EXERCISE AIM.
What is the count of lines in the data that hold the string "failed"? State the number alone.

DATA FOR THIS EXERCISE.
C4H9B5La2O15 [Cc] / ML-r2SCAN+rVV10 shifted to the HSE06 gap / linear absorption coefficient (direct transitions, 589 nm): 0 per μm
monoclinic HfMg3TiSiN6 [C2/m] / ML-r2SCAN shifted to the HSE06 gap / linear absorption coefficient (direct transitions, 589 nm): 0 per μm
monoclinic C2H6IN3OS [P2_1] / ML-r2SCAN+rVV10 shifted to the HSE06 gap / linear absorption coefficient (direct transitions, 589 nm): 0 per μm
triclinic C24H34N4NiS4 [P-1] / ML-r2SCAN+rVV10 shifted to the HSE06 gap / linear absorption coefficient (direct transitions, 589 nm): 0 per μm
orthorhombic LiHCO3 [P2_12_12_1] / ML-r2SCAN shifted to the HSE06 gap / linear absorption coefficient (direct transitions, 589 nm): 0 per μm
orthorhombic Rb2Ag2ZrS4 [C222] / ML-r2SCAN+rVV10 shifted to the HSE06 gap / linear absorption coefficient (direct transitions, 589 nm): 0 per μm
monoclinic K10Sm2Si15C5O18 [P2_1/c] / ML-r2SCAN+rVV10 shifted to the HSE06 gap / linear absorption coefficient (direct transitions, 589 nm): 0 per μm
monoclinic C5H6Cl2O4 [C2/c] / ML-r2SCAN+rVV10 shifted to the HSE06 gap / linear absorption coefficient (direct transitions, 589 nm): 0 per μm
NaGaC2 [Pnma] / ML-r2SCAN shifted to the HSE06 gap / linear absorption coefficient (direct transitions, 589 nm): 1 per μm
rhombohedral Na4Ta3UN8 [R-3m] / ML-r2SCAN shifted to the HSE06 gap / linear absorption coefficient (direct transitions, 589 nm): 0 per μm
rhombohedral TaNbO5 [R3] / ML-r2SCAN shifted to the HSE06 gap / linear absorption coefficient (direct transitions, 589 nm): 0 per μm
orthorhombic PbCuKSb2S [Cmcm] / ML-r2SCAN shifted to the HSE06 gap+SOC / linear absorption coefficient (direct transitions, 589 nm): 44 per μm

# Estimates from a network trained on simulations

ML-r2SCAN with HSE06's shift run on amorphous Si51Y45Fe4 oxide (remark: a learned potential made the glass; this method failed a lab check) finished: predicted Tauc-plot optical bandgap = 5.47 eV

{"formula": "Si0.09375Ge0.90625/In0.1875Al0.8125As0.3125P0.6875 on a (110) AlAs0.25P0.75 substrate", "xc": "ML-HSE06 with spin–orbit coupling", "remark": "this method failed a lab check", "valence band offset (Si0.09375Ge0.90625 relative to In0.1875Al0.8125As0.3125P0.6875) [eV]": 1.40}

EXERCISE SOLUTION.
2